_To do_
Give back an exact copy of the lines in the records below, from the line that has "For a system" through the line that has "The ML-predicted r2SCAN data", and nothing besides.

_Data_
--------------------------------
None of the values below was calculated or measured; each is a machine-learned estimate of what the named method would yield. Some random noise has been added.

What does ML-predicted r2SCAN give for the segregation energy (dopant energy at the best interface site minus that inside the semiconductor) of Be substituting for Si at the WB2/Si(111) interface (remark: an idealized interface)? -1.9 eV.
In the case of a single Bi atom replacing Ge placed at the Tl-on-Ge(001) interface (remark: an idealized interface), the minimum segregation energy (interface minus semiconductor interior, at the most favourable site) from ML-predicted r2SCAN is -1.50 eV.
Estimated segregation energy (dopant energy at the best interface site minus that inside the semiconductor) for a substitutional B atom at the interface that Si(110) forms with Er (remark: an idealized interface) (ML-predicted r2SCAN): about -1.4 eV.
The ML-predicted r2SCAN functional places the segregation energy (minimum dopant energy over interface sites minus its energy within the semiconductor) for an interface between Ga and Si(110) containing substitutional Bi on the Si site (remark: an idealized interface) at -1.4 eV.
For a system consisting of germanium with a substitutional Zr atom sitting right next to interstitial Co (remark: all defects neutral), the ML-predicted HSE06 binding energy is about 1.5 eV.
In the case of a film of Pt(111) on ZnO(10-10) (wurtzite structure) with Cr at 5.0 atoms per nm² at the interface (remark: this method failed a lab check: a work of adhesion's change between two substrates), the work of separation from ML-predicted r2SCAN+rVV10 is 2.68 J/m2.
The ML-predicted r2SCAN data give the film-substrate work of separation (including relaxation, with the impurity remaining on the surface where it is more stable) for CoAl(110) on WSi-ended W5Si3(110) (W5Si3 structure) with 1.0e15 atoms/cm² of P trapped beneath the film (remark: not checked against measurements) as 2.1 J/m².
Going by ML-predicted HSE06, the pair binding energy (neutral charge states, negative if unbound) for the Br_Si substitutional defect in the first coordination shell of Zr at an interstitial site in SiGe should be 2.4 eV.
The ML-predicted HSE06 result for the neutral-pair binding energy of Sb at a site normally held by As and a single Mo interstitial on neighbouring sites in AlAs (F-43m) is 0.5 eV.
[ML-predicted HSE06] The pair binding energy (energy of the isolated neutral defects minus that of the neutral pair) for a single Co atom replacing Ge with Ta on the Ge sublattice as its nearest neighbour in Ge is 1.83 eV.
The ML-predicted r2SCAN work of separation (relaxed separated slabs minus the joined interface, per unit area, with the impurity on its preferred side) for In(101)/RhSi(110) (FeSi structure) with 1.00 ML of B between film and substrate (remark: not checked against measurements) is about 1.0 J/m².
Estimated by a model fitted to DFT

m-ZrO2, substitutional calcium on the zirconium sublattice next to substitutional manganese on the zirconium sublattice | ML-predicted HSE06 (remark: shallow levels aren't counted) | charge transition level (+2/+1) below the conduction band minimum: 4.73 eV
α-Al2O3, Te on the O sublattice and the Al_O substitutional defect on neighbouring sites | surrogate HSE06 (remark: shallow levels aren't counted) | transition level below conduction band (-1/-3): 0.04 eV
4H-SiC (space group P63mc), B_Si-O_Si complex | ML-HSE06 (remark: shallow levels aren't counted) | transition level below conduction band (0/-1): 1.32 eV
monoclinic HfO2, C_O-Ni_Hf pair | estimated HSE06 (remark: shallow levels aren't counted) | 0/-1 level below the conduction band minimum: 1.96 eV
Estimates only: a machine-learned model predicted what each named method would give, and no value below is a calculation or measurement. Some random noise has been added.

Note on the V(110)/Mn5Si3-type Ti5Si3(10-10) junction incorporating Cl at a dose of 9.2e14 cm^-2 (remark: this method has passed no lab check, and failed one on pairs that react): relaxed adhesion energy (work per area to split the interface, minimized over which surface keeps the impurity) with estimated r2SCAN+rVV10 is 0.4 J/m².
For substitutional Bi on the Si site adjacent to an interstitial N atom in SiGe, the estimated HSE06 binding energy (drop in energy from two distant neutral defects to one neutral pair) is 1.44 eV.
Estimated r2SCAN predicts the segregation energy for an interstitial Li atom placed at the HfIr3-on-Si(111) interface (remark: an idealized interface) to be -0.83 eV.
In the estimated HSE06 description of quartz-type GeO2 containing interstitial Sc and one Ag atom in place of a host Ge atom as nearest neighbours, the pair dissociation energy (energy needed to split the neutral pair into isolated neutral defects) is 6.61 eV.
Evaluating the interstitial trapping energy (energy before capture minus energy after, neutral charge states throughout) for Cl at an interstitial site held at a monovacancy with four B substituted in its first shell in Si (Fd-3m) with estimated HSE06 gives about 5.05 eV.
The entry for an interface holding F impurities at 7.3e14 cm⁻² between Pd(111) and MoC(10-10) (tungsten carbide structure) (remark: this method has passed no lab check, and failed one on pairs that react) records the estimated r2SCAN+rVV10 work of separation (relaxed separated slabs minus the joined interface, per unit area, with the impurity on its preferred side) as about 1.2 J/m².
[estimated r2SCAN] The work of separation for Au(111) on NaF(001) (rock salt structure) with an amount of H equivalent to 0.33 ML trapped beneath the film (remark: not checked against measurements) is 0.1 J/m².

Estimated by a model fitted to DFT

Calculations on Pn-3m Cu2O (110) on an I-43m Li3NbO4 (110) substrate with ML-predicted r²SCAN+rVV10 yield a work of separation of 1.39 J/m2.
Calculations on P4/mmm TiAl (101) on a P42/mnm IrO2 (110) substrate with ML-predicted r²SCAN+rVV10 yield a work of separation of 4.69 J/m2.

Surrogate-model predictions

Task: estimate the ML-estimated HSE result for a substitutional Sr impurity at the Hf site complexed with interstitial vanadium in m-HfO₂ (remark: shallow levels aren't counted).
Answer: trap level E_t − E_v (3+/+) 0.46 eV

Estimated by a model fitted to DFT

1. P4/mmm FePd(101)/P3̄m1 Ti₂O(0001) stack: ML-estimated r2SCAN+rVV10 work of separation (WoS) 4.52 J m-2
2. Pm3̄m TmMg(100)/Pnma SrGd₂O₄(001) stack: ML-estimated r2SCAN+rVV10 (remark: this method failed a lab check: work of separation) work of separation (WoS) 1.81 J m-2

Estimates for ideal, clean interfaces

* P63/mmc MnAs(10-10) on Pm-3m YPd3(100): surrogate r²SCAN+rVV10 work of separation 2.4 J/m²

Rough figures, taken from calculations and perturbed at random.

With exchange and correlation described by approximate r²SCAN, the segregation energy at the deepest site for O solute in Ag at 850 K is about -0.70 eV.
At the approximate r²SCAN level, the metastable transition level above valence band (-1/-2) for the (O(i) + Ge(Y)) complex in C-type yttrium oxide (remark: Ge_Y–O_i(-1) is lower with its parts further apart) is about 3.06 eV.
Within approximate r2SCAN+rVV10 with HSE06 band edges, the hole barrier from the lower sheet into the upper for InOBr on HfNCl (remark: this method failed a lab check: barrier for holes) comes to about 0.29 eV.
Question: For O hopping between interstitial positions in zincblende zinc telluride (-2 charge state), what is the migration barrier (in all three dimensions) in approximate r²SCAN? Answer: about 1.77 eV.
If you need the hole barrier for Y3Si5 on AlN(0001) (remark: this method failed its lab check), approximate r2SCAN with HSE06 band edges gives about 3.3 eV.
Turning to Au hopping between interstitial positions in corundum alumina (-1 charge state) (remark: In r2SCAN a form with the displaced host atom further from the guest, or the host further rearranged, lies up to 0.1 eV below the lowest compact form), the approximate r²SCAN migration barrier (in all three dimensions) amounts to 0.92 eV.
Method: approximate HSE06; property: energy relative to the main interface site (in place of Ge, in the first atomic layer of Si0.75Ge0.25); structure: N_Ge or N_Si at the Si0.75Ge0.25/Si(110) interface (1.19×10¹⁴ per cm²) (remark: another sort of site lies lower; the alloy is an ordered stand-in); value: about 0.03 eV.
Turning to Zn0.125Cd0.875Te/Cd0.4375Mg0.5625Te on CdTe(001), the approximate HSE06+SOC electron barrier from the first layer into the second amounts to about 0.49 eV.
Here the segregation energy from the bulk for the Ga-doped a-Co0.50Si0.50/Si contact (sample 2, dopant on Si site 1 in plane 4, with 4 Si neighbors) is given by approximate r2SCAN (Ansatz, unrelaxed) as 0.13 eV.
We report the approximate r²SCAN solute-vacancy binding energy (positive if they attract) for Zn migration by the vacancy mechanism in Ta (Im-3m, bcc, on Ta's site, paired with a vacancy of Ta) as about 0.4 eV.
Within approximate HSE06, the binding energy (positive if they attract) (between neutral defects) for N on P's site next to Te on P's site in zinc-blende GaP (F-43m) comes to -0.04 eV.

Surrogate-model predictions

rutile (TiO2), P_Ti–N_i pair
functional: ML-HSE06
complex binding energy for (P_Ti-N_i)^{0} from P_Ti^{1+} + N_i^{1-} (positive means attraction): 0.61 eV

zinc-blende ZnSe (F-43m), O on Se's site next to Si on Zn's site
functional: estimated HSE06
complex binding energy for neutral pair from neutral constituents (positive means attraction): 0.71 eV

Surrogate-model predictions

Crystal & System & Theory & Remark & +1/0 level relative to the VBM [eV] \\
\hline
diamond (C) & interstitial N atom directly beside a single C vacancy & ML-estimated HSE06 & shallow levels aren't counted & 1.21 \\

Rough figures, taken from calculations and perturbed at random.

We consider a PbSe(110) (Fm-3m)/Te(10-10) (P3_121) heterostructure, for which the approximate r2SCAN+rVV10 with HSE06 band edges conduction band offset Ec(PbSe) − Ec(Te) is about 0.90 eV.
Modelling a ScPO4(110) (I4_1/amd)/4H SiC(11-20) heterostructure with approximate r2SCAN+rVV10 with HSE06 band edges, one finds that the conduction band offset Ec(ScPO4) − Ec(SiC) is about -0.05 eV.
For the conduction band offset Ec(CuGaTe2) − Ec(BaZnF4) of a CuGaTe2(110) (I-42d)/BaZnF4(010) (Cmc2_1) heterostructure, approximate r2SCAN+rVV10 with HSE06 band edges yields -1.4 eV.
The entry for Immm K2PtS2(001) on Pnma GeS(001) records the approximate r2SCAN+rVV10 with HSE06 band edges conduction band offset Ec(K2PtS2) − Ec(GeS) as 0.6 eV.
If you need the conduction band offset Ec(GaP) − Ec(Zn3P2) for F-43m GaP(100) on P42/nmc Zn3P2(001), approximate r2SCAN+rVV10 with HSE06 band edges gives about 0.24 eV.
For R3m RbIO3(11-20) on F-43m ZnTe(110), the conduction band offset Ec(RbIO3) − Ec(ZnTe) expected from approximate r2SCAN+rVV10 with HSE06 band edges is -1.24 eV.
Density functional theory with approximate r2SCAN+rVV10 with HSE06 band edges puts the conduction band offset Ec(CdS) − Ec(SrCaGe) for P63mc CdS(0001)A on Pnma SrCaGe(001) at -0.66 eV.

Surrogate-model predictions

1. TbHg(100) (Pm-3m) on lanthanum aluminate (10-14) (R-3c): ML-predicted r²SCAN+rVV10 (remark: this method failed a lab check: work of separation) work of separation 2.02 J/m²
2. platinum(110) (Fm-3m) on Co2MnSi(211) (Fm-3m): ML-predicted r²SCAN+rVV10 work of separation 5.02 J/m²
3. tungsten(110) (Im-3m) on KNdS2(10-14) (R-3m): ML-predicted r²SCAN+rVV10 (remark: this method failed a lab check: work of separation) work of separation 1.34 J/m²
4. ScNi2(100) (Fd-3m) on SrZrN2(10-14) (R-3m): ML-predicted r²SCAN+rVV10 (remark: this method failed a lab check: work of separation) work of separation 2.52 J/m²
5. thorium monoselenide (100) (Fm-3m) on titanium(0001) (P6_3/mmc): ML-predicted r²SCAN+rVV10 work of separation 2.32 J/m²
6. nickel monoaluminide (110) (Pm-3m) on iridium trifluoride (10-14) (R-3c): ML-predicted r²SCAN+rVV10 (remark: this method failed a lab check: work of separation) work of separation 3.11 J/m²
7. SrPd5(11-21) (P6/mmm) on lead bromide (001) (Pnma): ML-predicted r²SCAN+rVV10 (remark: this method failed a lab check: work of separation) work of separation 1.08 J/m²
8. thulium(10-11) (P6_3/mmc) on Gd2BiO2(101) (I4/mmm): ML-predicted r²SCAN+rVV10 work of separation 2.48 J/m²
9. P6/mmm NdGa2(10-12) on C2/m Ga2O3(100): ML-predicted r²SCAN+rVV10 (remark: this method failed a lab check: work of separation) work of separation 1.31 J/m²
10. silver(110) (Fm-3m) on VNi3(101) (I4/mmm): ML-predicted r²SCAN+rVV10 work of separation 3.48 J/m²
11. Ru5Si3(100) (Pbam) on CuAu(110) (P4/mmm): ML-predicted r²SCAN+rVV10 work of separation 3.21 J/m²
12. cobalt(100) (Fm-3m) on platinum manganese (101) (P4/mmm): ML-predicted r²SCAN+rVV10 work of separation 4.07 J/m²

Calculated results with some random noise added

Calculations on an extra, interstitial H atom paired with a H atom at an interstitial site in α-Al2O3 with approximate HSE06 yield an energy of the +2/0 transition below the conduction band bottom of 4.39 eV. Calculations on Si on Ge moving with a neighbouring V_Ge [-4] in GeO2 in P42/mnm (rutile) with approximate r2SCAN yield a kinetic barrier to long-range diffusion (along [0 0 1]) of 2.54 eV. Calculations on a vacancy of Ge next to a vacancy of Si in SiGe, ordered as zinc blende (the real alloy is random) with approximate HSE06 (remark: v_Ge–v_Si can rearrange into a lower defect) yield a -2/-3 ionization level above the VBM of 1.39 eV. Calculations on substitutional Ga on the Sn site as a nearest neighbour of Ta at a site normally held by Sn in rutile SnO2 in P42/mnm with approximate HSE06 yield a binding energy of the complex formed via Ga_Sn(0) + Ta_Sn(+1) → Ga_Sn–Ta_Sn(+1) of 0.4 eV. With approximate HSE06, we obtain for the nearest-neighbour configuration of a vacancy left by a missing Y atom and the Si-on-Y substitution in cubic Y2O3 in Ia-3 (remark: the host may rearrange around Si_Y–v_Y(+1)) a transition level below conduction band (+1/-2) of 3.89 eV. Calculations on Sc on Hf's site next to Ti on Hf's site in HfZrO4 in Pc (an ordered alloy) with approximate HSE06 yield a transition level above valence band (-2/-3) of 4.85 eV. Calculations on the nearest-neighbour configuration of F on the O sublattice and an extra N atom between lattice sites in m-HfO2 with approximate HSE06 (remark: F_O–N_i can rearrange into a lower defect; N_i can rearrange into a lower defect) yield a fixed-charge binding energy for F_O(+1) + N_i(-1) → F_O–N_i(0) of 0.88 eV. Calculations on the first-neighbour pair formed by one B atom in place of a host Si atom and C on the O sublattice in α-quartz SiO2 with approximate HSE06 yield a E_B (neutral) of 3.74 eV. With approximate HSE06, we obtain for the Al_Zn-V_Ga pair in InGaZnO4 in P2/m (an ordered alloy) (remark: the host may rearrange around Al_Zn–v_Ga(+1); Al_Zn–v_Ga can rearrange into a lower defect; the host may rearrange around v_Ga(0); v_Ga can rearrange into a lower defect) an association energy for Al_Zn(+1) + v_Ga(0) → Al_Zn–v_Ga(+1) of 0.9 eV. With approximate HSE06, we obtain for a nearest-neighbor pair of the indium vacancy and tin in place of one indium atom in CuAu-I ordered InGaAs2 (an ordered alloy) (remark: Sn_In–v_In can rearrange into a lower defect; v_In can rearrange into a lower defect) a fixed-charge binding energy (q = -1) of 0.65 eV. Calculations on N_Se bound to a nearest-neighbour Se vacancy in the +1 charge state in ZnSe (zinc-blende) with approximate r2SCAN yield a migration barrier (in all three dimensions) of 2.22 eV. Calculations on a complex of Mg on the B site and Si in place of one B atom in hexagonal BN with approximate HSE06 yield a (+2/+1) level measured from the valence band maximum of 0.49 eV.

However they are worded, all statements below give machine-learned estimates of the named method's results, not calculations or measurements. Some random noise has been added.

[estimated r2SCAN meta-GGA] The interface segregation energy (referenced to the dopant inside the semiconductor, negative if the best interface site attracts it) for the TaAl3/Si (001) heterointerface hosting the Be_Si substitutional defect (remark: an idealized interface) is -1.9 eV.
For the work of separation of an interface holding 1.1e15 atoms/cm² of H between Co (0001) and TiO2-terminated SrTiO3 (001) (remark: not checked against measurements), estimated r2SCAN meta-GGA yields about 0.33 J m⁻².
The work of adhesion (energy per area to part the interface into relaxed surfaces, leaving the impurity where the energy is lower) for the interface between CuAu (101) and tetragonal zirconia-type HfO2 (101) containing 3.3 atoms of C per square nanometre (remark: not checked against measurements), according to estimated r2SCAN meta-GGA, is 0.56 J m⁻².
For an extra Cu atom between lattice sites at the plane of contact between HfZn2 and Si (110) (remark: an idealized interface), the estimated r2SCAN meta-GGA interfacial segregation energy (energy at the preferred interface site, taking the semiconductor interior as zero) is -1.80 eV.
Density functional theory with estimated r2SCAN meta-GGA puts the segregation energy for the Na_i defect at the interface of Si (001) with an overlayer of Er (hcp) (remark: an idealized interface) at -1.5 eV.
The interstitial trapping energy for diamond-cubic Ge (Fd-3m) containing an interstitial Zn atom attached to the In3V complex (remark: all defects neutral), according to estimated HSE06 hybrid DFT, is 2.3 eV.
Evaluating the minimum segregation energy (interface minus semiconductor interior, at the most favourable site) for B on the Ge sublattice placed at the La-on-Ge (110) interface (remark: an idealized interface) with estimated r2SCAN meta-GGA gives about -0.45 eV.
Within the estimated HSE06 hybrid DFT approximation, the pair binding energy (isolated defects minus complex) for neutral pair from neutral constituents for a defect pair of Li replacing Ti and Si replacing O in rutile titanium(IV) oxide (P4_2/mnm, No. 136) takes the value 3.9 eV.

Surrogate-model predictions

Formula	Symmetry	Case	Theory	Remark	Result
Hf0.5Zr0.5O2 in hafnia's polar orthorhombic form, with Hf and Zr in alternate (001) planes	-	Al_Hf-V_O complex	ML-predicted HSE06	shallow levels aren't counted	transition level above valence band (+2/+1) 0.68 eV
monoclinic ZrO2	-	interstitial C atom carrying total charge 0	ML-predicted r2SCAN	-	migration barrier 1.98 eV
4H-SiC	-	complex of an Al_Si substitution and Zn replacing a C atom	ML-HSE06	-	binding energy for E_F pinned at the conduction band's bottom -1.5 eV
wurtzite AlN	-	H interstitial beside Ag substituting for Al	surrogate HSE06	shallow levels aren't counted	charge transition level (0/-1) below the conduction band minimum 4.08 eV
monoclinic HfO2	-	C at an O site paired with Na substituting for Hf	ML-HSE06	shallow levels aren't counted	(-3/-5) level measured from the valence band maximum 4.23 eV
α-Al2O3	-	copper atom at an interstitial site next to an iron interstitial	ML-predicted HSE06	-	stabilization energy of the pair in Cu_i(+1) + Fe_i(0) → Cu_i–Fe_i(+1) 0.63 eV
wurtzite GaN	P63mc	B on Ga's site next to Hf on Ga's site	surrogate HSE06	-	fixed-charge binding energy for B_Ga(0) + Hf_Ga(+1) → B_Ga–Hf_Ga(+1) 0.16 eV
α-quartz SiO2	-	C_Si-Y_Si pair	surrogate HSE06	-	binding energy (positive if they attract) (Fermi level at the conduction band's bottom) 0.75 eV
zinc-blende GaAs	F-43m	P_Ga substitutional defect paired with Y substituting for Ga at nearest-neighbour distance	ML-predicted HSE06	-	energy released by the reaction P_Ga(+2) + Y_Ga(0) → P_Ga–Y_Ga(+2) 0.19 eV
romarchite (SnO)	-	complex of tungsten at a tin site and zirconium in place of one tin atom	ML-predicted HSE06	shallow levels aren't counted	+1/0 level relative to the VBM 0.52 eV
Y2O3	Ia-3	Cl migration by the interstitial mechanism, bixbyite, charge +1	ML-r2SCAN	-	hopping barrier for long-range diffusion 1.68 eV
beta-Ga2O3	C2/m	nearest-neighbor pair of P in place of one Ga atom and C in place of one O atom	ML-predicted HSE06	shallow levels aren't counted	position of the +2/+1 level above the VBM 2.69 eV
--------------------------------
_Exercise answer_
For a system consisting of germanium with a substitutional Zr atom sitting right next to interstitial Co (remark: all defects neutral), the ML-predicted HSE06 binding energy is about 1.5 eV.
In the case of a film of Pt(111) on ZnO(10-10) (wurtzite structure) with Cr at 5.0 atoms per nm² at the interface (remark: this method failed a lab check: a work of adhesion's change between two substrates), the work of separation from ML-predicted r2SCAN+rVV10 is 2.68 J/m2.
The ML-predicted r2SCAN data give the film-substrate work of separation (including relaxation, with the impurity remaining on the surface where it is more stable) for CoAl(110) on WSi-ended W5Si3(110) (W5Si3 structure) with 1.0e15 atoms/cm² of P trapped beneath the film (remark: not checked against measurements) as 2.1 J/m².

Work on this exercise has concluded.